▶ **TASK BRIEF**
Reproduce the entries below exactly, but only from the line containing "Sb 5.676 3.359 9.951" to the line containing "O 5.655 8.395 20.072", inclusive.

▶ **AVAILABLE DATA**
──────────
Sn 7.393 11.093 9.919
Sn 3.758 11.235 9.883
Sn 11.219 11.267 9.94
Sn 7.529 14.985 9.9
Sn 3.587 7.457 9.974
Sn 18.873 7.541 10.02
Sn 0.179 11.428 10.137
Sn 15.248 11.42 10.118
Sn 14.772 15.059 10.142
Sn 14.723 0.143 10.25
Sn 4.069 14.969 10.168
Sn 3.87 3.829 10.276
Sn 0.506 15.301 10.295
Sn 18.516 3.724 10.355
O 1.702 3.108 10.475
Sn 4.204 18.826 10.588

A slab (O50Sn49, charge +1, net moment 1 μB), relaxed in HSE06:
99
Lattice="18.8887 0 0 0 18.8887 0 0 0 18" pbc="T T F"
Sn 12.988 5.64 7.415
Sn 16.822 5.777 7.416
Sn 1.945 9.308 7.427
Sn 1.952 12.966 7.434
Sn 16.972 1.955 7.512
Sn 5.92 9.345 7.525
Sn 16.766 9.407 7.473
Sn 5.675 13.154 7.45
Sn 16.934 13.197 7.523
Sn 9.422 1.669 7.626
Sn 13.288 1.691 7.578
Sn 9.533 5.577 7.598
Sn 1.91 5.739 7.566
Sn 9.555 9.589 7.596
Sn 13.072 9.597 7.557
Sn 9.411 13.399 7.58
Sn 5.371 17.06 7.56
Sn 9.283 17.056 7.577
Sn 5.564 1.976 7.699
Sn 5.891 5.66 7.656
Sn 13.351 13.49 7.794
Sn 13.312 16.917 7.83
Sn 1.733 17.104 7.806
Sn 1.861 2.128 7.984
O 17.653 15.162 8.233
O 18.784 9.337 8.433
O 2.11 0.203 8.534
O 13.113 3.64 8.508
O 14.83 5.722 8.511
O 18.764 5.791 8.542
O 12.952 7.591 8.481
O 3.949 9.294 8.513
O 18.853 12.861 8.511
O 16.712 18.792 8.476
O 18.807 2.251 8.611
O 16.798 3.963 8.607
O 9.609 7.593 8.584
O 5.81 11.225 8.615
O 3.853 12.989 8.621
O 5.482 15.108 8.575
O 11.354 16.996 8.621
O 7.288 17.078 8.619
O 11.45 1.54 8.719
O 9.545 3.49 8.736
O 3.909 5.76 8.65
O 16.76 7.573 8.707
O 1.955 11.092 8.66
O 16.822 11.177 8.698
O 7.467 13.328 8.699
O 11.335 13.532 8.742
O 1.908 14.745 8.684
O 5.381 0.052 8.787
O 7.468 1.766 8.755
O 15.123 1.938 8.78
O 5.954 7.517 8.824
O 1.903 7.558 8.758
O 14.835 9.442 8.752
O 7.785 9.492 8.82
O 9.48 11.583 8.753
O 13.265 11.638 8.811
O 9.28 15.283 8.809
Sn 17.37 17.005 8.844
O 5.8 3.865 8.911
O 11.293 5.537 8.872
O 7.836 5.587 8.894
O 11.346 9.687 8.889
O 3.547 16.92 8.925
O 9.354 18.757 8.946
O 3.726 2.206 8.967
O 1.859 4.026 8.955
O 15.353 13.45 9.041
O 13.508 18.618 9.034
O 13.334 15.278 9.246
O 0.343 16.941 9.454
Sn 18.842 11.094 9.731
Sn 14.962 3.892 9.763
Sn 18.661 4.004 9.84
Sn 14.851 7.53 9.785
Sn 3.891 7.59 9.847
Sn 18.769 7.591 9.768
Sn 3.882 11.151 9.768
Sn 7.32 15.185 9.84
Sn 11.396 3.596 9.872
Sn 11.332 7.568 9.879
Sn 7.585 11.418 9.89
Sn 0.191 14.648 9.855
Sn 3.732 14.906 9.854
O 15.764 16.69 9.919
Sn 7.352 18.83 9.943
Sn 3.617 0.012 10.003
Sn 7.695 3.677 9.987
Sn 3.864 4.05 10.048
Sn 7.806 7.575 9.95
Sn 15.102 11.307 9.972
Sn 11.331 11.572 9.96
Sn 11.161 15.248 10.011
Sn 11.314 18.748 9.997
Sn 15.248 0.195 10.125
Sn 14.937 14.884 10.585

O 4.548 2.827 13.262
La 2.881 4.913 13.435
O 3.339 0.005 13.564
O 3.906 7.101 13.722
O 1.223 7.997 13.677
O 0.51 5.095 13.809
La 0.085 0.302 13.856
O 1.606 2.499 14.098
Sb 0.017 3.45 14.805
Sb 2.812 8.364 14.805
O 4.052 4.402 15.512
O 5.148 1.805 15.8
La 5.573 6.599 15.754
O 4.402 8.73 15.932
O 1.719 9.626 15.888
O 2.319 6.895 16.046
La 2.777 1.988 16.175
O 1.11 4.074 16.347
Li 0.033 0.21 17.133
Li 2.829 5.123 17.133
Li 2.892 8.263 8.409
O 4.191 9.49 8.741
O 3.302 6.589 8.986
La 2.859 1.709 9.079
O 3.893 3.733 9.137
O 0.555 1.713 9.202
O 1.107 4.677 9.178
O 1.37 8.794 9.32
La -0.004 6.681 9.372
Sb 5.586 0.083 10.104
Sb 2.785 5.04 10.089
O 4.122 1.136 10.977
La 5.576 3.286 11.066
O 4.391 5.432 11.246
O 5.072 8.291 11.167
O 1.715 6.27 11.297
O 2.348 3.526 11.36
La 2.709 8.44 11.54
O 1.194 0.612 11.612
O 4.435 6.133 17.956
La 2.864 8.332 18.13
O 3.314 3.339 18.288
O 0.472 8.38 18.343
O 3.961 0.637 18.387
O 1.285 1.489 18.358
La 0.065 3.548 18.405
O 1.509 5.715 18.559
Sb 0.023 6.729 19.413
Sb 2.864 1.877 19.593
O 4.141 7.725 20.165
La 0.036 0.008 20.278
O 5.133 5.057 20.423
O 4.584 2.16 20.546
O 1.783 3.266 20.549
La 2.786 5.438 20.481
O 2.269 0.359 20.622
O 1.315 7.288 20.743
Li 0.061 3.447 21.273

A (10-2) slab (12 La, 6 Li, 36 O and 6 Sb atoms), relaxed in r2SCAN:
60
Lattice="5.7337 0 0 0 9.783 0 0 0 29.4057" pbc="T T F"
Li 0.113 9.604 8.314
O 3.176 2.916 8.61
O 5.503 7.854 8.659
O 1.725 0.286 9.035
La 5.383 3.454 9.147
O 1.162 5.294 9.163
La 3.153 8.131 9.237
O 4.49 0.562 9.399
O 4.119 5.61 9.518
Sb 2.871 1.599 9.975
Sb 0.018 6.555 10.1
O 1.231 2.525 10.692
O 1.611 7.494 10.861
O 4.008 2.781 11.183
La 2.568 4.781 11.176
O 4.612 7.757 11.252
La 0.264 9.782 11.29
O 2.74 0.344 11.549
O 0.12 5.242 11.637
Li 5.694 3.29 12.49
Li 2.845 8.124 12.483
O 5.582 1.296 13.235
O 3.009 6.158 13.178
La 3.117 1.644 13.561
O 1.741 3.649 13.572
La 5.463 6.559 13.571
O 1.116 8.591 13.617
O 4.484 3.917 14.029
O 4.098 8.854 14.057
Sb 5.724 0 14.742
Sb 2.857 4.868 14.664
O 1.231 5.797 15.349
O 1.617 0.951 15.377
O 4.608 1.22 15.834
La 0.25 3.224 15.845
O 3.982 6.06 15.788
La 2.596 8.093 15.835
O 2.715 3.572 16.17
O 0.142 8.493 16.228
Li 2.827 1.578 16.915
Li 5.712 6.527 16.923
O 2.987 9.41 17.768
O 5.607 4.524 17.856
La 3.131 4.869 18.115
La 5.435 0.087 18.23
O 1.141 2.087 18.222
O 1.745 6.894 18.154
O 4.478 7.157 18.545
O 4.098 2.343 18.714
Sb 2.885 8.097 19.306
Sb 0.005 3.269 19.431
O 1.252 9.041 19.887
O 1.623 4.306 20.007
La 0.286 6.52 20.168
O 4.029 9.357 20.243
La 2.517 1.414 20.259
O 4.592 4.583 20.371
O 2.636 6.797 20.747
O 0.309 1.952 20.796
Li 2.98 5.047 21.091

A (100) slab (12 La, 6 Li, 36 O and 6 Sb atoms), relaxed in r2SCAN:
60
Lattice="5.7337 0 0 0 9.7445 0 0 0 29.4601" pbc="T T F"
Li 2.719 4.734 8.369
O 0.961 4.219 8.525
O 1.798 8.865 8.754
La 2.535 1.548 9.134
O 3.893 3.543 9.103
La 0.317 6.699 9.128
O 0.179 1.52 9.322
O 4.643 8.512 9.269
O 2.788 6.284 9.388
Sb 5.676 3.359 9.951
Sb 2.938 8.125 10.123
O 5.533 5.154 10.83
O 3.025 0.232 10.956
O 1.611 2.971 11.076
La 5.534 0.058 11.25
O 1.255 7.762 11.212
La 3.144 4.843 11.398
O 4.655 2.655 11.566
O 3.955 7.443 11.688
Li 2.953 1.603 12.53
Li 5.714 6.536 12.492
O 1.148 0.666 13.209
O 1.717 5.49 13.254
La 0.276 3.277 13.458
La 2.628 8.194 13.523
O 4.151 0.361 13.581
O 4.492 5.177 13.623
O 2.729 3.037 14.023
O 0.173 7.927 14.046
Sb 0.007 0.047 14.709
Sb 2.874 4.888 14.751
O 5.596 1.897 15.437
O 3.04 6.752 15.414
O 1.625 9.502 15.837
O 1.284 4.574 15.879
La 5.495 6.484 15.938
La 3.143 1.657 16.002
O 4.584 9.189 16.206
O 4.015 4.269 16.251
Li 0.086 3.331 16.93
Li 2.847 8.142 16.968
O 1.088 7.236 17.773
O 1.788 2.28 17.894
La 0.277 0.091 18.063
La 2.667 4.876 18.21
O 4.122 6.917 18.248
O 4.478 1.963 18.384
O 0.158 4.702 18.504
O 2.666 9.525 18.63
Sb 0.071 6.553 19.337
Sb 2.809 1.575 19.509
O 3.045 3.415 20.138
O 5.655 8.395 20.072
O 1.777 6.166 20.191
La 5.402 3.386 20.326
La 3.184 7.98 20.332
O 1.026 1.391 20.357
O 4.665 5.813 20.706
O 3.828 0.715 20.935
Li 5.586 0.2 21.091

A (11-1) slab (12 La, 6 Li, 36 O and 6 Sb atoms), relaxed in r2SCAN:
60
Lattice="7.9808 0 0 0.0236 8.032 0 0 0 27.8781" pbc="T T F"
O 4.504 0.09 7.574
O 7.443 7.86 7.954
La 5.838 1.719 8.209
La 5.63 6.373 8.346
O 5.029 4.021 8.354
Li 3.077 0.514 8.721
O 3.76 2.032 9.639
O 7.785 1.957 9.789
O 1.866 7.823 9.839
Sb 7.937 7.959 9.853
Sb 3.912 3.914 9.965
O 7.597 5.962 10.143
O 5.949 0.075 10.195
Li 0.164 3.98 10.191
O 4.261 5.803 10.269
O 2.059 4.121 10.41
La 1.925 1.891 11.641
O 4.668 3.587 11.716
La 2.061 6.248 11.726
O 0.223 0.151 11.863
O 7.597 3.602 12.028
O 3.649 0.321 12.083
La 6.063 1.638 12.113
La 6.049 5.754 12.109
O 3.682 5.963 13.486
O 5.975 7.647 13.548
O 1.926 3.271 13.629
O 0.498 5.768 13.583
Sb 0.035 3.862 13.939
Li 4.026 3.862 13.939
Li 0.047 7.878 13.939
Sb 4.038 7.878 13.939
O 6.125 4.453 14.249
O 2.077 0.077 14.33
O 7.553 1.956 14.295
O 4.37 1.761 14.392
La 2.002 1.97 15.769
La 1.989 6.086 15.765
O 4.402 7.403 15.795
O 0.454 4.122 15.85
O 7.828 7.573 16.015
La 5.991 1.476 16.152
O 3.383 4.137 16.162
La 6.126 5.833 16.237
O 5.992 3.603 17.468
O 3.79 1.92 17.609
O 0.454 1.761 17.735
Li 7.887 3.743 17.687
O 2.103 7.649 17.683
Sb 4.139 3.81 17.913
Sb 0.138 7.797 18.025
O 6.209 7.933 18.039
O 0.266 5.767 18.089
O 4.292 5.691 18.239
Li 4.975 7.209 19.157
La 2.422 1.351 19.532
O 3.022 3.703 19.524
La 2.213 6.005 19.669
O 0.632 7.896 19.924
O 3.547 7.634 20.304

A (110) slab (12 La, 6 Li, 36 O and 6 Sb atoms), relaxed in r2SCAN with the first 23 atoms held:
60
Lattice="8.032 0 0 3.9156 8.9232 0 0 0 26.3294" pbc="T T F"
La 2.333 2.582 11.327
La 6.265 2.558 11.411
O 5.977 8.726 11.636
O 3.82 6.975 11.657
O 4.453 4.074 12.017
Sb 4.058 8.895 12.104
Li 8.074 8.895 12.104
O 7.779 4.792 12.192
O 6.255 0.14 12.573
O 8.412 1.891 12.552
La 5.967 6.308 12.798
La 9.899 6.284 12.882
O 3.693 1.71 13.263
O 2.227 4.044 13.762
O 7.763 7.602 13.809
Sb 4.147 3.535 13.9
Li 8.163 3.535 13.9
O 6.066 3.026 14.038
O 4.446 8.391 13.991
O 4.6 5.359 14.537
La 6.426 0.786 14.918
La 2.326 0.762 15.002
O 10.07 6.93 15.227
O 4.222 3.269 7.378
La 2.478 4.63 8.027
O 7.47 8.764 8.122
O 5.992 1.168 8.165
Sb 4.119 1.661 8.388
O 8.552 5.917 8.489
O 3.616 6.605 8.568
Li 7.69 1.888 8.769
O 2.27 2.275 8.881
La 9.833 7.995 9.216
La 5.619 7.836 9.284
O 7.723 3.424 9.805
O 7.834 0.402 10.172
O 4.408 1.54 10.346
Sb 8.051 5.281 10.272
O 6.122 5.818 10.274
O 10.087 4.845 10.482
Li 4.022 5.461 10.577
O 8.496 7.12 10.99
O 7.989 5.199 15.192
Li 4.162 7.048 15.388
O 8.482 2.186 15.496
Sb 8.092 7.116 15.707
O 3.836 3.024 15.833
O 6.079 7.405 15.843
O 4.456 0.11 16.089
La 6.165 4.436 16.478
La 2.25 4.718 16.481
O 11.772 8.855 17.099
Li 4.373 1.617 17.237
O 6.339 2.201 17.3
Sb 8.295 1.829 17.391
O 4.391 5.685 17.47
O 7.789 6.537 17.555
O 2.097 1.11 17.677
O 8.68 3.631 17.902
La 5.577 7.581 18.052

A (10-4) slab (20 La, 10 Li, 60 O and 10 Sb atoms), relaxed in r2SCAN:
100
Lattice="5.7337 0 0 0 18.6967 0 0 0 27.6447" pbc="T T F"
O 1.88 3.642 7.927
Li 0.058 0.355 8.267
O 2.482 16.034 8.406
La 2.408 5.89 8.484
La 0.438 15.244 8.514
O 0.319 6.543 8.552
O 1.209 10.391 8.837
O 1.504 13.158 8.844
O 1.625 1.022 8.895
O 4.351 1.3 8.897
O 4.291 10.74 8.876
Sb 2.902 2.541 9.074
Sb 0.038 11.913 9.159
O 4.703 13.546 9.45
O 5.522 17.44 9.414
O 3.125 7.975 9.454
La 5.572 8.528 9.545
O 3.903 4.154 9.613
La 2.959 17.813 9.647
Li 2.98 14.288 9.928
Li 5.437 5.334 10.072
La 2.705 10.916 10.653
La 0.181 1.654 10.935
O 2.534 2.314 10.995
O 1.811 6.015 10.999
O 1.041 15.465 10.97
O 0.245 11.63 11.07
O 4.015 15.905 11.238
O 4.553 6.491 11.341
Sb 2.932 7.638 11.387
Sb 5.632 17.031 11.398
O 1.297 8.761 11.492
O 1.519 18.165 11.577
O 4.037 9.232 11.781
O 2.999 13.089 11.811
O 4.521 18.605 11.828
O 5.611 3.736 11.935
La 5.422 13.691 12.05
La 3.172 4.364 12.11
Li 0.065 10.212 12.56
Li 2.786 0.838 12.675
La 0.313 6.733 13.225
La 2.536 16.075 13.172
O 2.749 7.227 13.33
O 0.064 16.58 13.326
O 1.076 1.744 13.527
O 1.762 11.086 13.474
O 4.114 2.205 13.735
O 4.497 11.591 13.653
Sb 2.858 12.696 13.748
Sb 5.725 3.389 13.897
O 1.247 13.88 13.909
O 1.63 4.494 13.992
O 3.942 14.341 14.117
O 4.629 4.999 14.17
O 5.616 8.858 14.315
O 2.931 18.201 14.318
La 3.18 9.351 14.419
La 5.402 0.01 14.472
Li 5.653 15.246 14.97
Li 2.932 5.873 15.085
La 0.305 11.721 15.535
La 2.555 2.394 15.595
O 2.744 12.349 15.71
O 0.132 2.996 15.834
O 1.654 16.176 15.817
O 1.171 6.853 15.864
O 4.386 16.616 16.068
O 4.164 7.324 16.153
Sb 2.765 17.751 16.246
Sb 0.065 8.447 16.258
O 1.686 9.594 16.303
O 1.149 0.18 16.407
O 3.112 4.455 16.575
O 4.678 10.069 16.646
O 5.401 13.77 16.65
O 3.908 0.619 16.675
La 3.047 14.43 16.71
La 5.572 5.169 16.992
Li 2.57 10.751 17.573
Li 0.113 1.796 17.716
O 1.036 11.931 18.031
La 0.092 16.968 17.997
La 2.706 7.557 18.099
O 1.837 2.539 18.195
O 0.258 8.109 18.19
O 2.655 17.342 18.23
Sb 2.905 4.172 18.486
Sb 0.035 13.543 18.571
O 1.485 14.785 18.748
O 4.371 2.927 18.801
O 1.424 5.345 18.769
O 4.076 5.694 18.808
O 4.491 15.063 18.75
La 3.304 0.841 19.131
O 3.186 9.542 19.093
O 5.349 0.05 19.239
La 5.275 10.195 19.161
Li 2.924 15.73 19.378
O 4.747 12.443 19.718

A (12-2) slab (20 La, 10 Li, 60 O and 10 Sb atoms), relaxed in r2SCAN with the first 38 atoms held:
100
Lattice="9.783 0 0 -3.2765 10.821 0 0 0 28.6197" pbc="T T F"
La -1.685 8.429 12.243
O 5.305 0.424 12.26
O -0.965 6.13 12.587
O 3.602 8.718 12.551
──────────
▶ **OUTPUT OF THE EXERCISE**
Sb 5.676 3.359 9.951
Sb 2.938 8.125 10.123
O 5.533 5.154 10.83
O 3.025 0.232 10.956
O 1.611 2.971 11.076
La 5.534 0.058 11.25
O 1.255 7.762 11.212
La 3.144 4.843 11.398
O 4.655 2.655 11.566
O 3.955 7.443 11.688
Li 2.953 1.603 12.53
Li 5.714 6.536 12.492
O 1.148 0.666 13.209
O 1.717 5.49 13.254
La 0.276 3.277 13.458
La 2.628 8.194 13.523
O 4.151 0.361 13.581
O 4.492 5.177 13.623
O 2.729 3.037 14.023
O 0.173 7.927 14.046
Sb 0.007 0.047 14.709
Sb 2.874 4.888 14.751
O 5.596 1.897 15.437
O 3.04 6.752 15.414
O 1.625 9.502 15.837
O 1.284 4.574 15.879
La 5.495 6.484 15.938
La 3.143 1.657 16.002
O 4.584 9.189 16.206
O 4.015 4.269 16.251
Li 0.086 3.331 16.93
Li 2.847 8.142 16.968
O 1.088 7.236 17.773
O 1.788 2.28 17.894
La 0.277 0.091 18.063
La 2.667 4.876 18.21
O 4.122 6.917 18.248
O 4.478 1.963 18.384
O 0.158 4.702 18.504
O 2.666 9.525 18.63
Sb 0.071 6.553 19.337
Sb 2.809 1.575 19.509
O 3.045 3.415 20.138
O 5.655 8.395 20.072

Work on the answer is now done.